## WHAT IS EXPECTED
Would you tally how many lines in the records include the word "against"? Reply with the number only.

## THE INPUT
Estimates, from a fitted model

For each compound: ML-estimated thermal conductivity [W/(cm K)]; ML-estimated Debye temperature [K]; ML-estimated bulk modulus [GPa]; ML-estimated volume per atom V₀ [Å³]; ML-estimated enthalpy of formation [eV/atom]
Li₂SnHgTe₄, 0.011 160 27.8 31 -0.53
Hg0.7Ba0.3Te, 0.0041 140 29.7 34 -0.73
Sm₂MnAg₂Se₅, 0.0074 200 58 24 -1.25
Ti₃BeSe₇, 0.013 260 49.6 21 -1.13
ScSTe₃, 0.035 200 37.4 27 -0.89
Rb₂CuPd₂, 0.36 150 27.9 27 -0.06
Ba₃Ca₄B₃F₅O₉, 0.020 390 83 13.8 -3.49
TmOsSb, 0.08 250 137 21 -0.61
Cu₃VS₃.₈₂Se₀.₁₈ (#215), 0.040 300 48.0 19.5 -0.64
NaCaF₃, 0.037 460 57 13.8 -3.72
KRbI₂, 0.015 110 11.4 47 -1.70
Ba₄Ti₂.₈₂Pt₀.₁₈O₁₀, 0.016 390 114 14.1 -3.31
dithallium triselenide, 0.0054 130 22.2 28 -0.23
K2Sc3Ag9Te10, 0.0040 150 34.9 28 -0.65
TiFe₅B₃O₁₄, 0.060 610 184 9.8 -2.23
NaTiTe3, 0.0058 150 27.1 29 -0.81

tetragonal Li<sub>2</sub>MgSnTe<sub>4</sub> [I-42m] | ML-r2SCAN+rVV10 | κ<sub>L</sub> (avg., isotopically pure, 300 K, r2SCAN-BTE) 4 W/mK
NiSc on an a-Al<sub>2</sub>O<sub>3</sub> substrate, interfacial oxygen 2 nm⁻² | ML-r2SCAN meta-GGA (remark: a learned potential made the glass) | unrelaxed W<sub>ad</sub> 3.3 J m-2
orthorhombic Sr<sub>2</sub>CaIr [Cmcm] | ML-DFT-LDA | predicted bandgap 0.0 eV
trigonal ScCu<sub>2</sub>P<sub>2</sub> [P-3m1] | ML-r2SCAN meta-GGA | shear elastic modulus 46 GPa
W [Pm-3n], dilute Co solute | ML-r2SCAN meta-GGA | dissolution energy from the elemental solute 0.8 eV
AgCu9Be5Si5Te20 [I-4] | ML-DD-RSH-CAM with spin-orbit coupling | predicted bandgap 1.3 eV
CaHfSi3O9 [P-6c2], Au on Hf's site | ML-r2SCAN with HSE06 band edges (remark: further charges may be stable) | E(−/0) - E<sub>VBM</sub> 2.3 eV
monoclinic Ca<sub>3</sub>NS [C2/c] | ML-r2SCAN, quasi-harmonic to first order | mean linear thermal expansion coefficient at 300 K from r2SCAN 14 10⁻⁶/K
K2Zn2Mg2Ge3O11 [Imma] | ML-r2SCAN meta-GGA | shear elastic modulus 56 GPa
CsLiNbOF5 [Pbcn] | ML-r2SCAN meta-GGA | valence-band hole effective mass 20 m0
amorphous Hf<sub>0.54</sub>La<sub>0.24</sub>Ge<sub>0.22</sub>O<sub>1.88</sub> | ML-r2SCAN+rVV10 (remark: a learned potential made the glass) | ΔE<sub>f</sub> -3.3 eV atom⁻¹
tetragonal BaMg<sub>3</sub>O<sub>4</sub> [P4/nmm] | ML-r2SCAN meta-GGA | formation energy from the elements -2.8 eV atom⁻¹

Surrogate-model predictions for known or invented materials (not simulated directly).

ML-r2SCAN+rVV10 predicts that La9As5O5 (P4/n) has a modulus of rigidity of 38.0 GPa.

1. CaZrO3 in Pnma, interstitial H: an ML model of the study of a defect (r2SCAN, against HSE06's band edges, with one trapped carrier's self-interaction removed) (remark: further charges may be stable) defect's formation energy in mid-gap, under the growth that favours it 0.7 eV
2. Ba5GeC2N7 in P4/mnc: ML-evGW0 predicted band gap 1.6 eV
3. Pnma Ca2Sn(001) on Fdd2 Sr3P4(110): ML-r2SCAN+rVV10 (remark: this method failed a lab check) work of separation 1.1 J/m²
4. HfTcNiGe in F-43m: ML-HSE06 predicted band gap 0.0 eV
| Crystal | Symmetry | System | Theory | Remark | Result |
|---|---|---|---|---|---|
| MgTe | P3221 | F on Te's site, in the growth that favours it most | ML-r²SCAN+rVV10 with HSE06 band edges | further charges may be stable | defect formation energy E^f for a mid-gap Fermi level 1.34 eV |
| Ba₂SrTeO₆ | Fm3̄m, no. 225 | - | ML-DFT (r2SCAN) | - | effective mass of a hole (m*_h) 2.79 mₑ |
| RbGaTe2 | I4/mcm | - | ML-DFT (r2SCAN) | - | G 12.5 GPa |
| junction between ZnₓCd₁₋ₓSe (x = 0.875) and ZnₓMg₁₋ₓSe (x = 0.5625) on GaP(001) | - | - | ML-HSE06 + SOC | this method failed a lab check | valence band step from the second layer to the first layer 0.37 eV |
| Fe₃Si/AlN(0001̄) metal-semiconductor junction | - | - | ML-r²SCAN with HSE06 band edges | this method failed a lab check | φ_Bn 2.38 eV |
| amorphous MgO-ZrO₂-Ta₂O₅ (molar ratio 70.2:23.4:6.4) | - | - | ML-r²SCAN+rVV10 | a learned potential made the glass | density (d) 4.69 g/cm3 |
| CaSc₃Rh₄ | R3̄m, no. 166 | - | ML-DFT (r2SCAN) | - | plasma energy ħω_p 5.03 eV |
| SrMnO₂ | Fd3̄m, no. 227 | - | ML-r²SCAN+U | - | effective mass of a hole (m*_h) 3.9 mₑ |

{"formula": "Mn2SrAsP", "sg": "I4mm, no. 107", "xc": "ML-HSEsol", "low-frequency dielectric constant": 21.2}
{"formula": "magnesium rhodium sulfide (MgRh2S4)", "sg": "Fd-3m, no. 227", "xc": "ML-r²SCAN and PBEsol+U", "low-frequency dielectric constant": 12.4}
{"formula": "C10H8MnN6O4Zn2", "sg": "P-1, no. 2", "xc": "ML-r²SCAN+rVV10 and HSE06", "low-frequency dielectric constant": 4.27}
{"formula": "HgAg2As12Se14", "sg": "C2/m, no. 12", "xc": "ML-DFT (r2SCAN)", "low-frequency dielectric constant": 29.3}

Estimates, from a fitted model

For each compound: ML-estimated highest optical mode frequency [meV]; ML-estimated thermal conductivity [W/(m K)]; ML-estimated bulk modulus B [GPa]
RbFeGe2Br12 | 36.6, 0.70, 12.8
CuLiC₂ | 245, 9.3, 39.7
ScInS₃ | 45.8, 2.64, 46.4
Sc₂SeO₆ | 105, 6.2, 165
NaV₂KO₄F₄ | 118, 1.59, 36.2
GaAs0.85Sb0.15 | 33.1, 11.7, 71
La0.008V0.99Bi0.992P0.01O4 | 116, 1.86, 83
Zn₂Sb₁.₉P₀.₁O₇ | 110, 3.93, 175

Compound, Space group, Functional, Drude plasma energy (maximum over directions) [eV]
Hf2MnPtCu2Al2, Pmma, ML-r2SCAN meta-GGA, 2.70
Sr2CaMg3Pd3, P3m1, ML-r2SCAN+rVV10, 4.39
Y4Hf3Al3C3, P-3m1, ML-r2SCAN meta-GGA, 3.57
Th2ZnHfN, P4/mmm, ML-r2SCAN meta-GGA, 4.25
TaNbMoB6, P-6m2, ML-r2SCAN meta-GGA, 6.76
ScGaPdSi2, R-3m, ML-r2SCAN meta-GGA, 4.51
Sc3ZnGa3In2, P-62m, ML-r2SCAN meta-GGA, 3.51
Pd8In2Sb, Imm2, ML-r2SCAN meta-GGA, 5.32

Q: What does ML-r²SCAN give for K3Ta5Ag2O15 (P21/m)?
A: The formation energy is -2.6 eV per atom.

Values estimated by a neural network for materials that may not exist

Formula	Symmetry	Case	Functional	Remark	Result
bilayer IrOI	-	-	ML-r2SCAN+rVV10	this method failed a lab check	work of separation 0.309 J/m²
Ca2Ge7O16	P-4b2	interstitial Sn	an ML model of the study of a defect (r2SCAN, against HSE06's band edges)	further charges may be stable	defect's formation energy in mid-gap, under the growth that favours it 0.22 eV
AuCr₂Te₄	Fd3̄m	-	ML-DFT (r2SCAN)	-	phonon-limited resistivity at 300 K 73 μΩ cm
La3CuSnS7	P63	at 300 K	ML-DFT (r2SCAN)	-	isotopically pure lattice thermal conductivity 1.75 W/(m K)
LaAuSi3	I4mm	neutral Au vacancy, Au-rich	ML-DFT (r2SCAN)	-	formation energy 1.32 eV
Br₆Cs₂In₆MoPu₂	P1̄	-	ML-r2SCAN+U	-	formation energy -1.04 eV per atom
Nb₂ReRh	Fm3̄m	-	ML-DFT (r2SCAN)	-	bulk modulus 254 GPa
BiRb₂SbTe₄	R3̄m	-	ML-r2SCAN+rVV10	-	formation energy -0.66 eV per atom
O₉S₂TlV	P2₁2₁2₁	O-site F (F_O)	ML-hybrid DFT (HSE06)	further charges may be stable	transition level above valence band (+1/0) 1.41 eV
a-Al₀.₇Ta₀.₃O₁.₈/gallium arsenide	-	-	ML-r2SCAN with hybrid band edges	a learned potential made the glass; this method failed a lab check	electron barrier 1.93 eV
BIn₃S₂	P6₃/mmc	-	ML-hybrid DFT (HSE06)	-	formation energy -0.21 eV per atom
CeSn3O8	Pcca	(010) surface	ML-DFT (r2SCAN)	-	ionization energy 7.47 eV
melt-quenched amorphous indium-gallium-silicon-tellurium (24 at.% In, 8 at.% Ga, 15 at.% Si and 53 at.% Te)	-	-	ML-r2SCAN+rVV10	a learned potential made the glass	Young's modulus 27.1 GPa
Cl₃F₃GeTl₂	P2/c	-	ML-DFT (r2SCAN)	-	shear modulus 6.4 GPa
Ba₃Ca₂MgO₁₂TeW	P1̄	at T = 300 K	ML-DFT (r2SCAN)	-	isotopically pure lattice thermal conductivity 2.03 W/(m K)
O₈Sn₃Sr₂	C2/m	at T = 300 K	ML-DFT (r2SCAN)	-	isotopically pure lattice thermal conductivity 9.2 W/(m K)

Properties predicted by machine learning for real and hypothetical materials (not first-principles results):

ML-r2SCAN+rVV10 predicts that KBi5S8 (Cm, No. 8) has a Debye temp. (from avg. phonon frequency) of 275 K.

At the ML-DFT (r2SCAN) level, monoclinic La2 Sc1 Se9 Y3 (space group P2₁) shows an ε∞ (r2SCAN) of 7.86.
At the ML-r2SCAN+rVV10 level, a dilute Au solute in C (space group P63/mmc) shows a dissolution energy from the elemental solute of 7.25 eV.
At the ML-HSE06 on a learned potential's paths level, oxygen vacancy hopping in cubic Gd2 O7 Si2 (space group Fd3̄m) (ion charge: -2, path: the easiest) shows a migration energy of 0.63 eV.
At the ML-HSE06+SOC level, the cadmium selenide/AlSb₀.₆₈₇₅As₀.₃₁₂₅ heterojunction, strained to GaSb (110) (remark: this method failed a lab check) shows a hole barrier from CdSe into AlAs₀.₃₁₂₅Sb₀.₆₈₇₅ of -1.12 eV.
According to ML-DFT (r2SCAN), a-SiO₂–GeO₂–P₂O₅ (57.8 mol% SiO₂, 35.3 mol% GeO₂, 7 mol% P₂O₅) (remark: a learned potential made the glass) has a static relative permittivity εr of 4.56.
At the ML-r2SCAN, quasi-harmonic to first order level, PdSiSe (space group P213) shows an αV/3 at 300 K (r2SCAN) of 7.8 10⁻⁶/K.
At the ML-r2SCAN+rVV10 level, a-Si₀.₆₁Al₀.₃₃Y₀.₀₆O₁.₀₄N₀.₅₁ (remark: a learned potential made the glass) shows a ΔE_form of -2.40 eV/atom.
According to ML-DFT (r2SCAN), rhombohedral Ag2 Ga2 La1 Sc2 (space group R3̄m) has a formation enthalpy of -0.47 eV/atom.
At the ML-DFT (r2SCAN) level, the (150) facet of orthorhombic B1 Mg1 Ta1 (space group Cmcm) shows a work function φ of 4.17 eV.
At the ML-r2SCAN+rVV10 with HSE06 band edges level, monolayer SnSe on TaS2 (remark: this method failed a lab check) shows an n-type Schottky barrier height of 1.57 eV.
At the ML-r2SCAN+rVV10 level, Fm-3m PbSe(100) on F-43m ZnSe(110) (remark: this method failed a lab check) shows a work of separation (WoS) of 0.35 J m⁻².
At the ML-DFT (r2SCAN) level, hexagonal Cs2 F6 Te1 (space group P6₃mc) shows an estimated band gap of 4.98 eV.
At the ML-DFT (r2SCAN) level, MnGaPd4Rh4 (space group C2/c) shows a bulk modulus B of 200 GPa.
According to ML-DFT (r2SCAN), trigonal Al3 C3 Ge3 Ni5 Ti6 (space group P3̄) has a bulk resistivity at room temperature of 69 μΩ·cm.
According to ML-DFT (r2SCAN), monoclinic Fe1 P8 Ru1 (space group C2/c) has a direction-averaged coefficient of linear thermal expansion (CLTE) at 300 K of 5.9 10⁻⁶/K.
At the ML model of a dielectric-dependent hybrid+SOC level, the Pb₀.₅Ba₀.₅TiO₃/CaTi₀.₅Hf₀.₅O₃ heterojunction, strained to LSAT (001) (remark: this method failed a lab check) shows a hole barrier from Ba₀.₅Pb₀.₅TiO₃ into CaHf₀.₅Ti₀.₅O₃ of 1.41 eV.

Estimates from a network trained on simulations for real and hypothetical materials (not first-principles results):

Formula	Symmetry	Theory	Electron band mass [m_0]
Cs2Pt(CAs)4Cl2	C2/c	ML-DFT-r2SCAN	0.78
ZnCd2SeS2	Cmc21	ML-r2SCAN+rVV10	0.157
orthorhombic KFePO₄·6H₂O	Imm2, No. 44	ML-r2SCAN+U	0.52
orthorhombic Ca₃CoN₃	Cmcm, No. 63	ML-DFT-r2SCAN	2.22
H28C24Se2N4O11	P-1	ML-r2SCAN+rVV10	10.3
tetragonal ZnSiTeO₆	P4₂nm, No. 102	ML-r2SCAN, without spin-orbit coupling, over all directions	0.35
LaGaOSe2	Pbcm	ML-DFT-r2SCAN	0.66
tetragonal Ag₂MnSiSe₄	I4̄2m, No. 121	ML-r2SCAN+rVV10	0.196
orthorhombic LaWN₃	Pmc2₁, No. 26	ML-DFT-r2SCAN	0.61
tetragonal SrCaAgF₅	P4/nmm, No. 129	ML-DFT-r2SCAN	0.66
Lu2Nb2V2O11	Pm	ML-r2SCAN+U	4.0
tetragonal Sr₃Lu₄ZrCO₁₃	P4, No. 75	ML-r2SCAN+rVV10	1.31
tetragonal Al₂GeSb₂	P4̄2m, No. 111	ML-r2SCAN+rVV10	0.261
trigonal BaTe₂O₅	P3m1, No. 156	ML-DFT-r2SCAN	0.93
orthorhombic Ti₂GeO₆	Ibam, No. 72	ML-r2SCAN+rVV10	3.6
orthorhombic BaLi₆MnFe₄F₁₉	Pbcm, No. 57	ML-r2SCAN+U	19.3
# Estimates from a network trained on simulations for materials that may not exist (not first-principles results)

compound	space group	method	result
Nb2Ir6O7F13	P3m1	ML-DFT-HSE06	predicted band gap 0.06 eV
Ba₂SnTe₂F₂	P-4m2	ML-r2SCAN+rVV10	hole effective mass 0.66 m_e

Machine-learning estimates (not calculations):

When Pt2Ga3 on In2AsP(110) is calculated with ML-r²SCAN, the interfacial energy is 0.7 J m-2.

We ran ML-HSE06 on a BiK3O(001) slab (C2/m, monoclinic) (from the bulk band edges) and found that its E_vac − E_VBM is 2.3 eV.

## RESPONSE AREA
2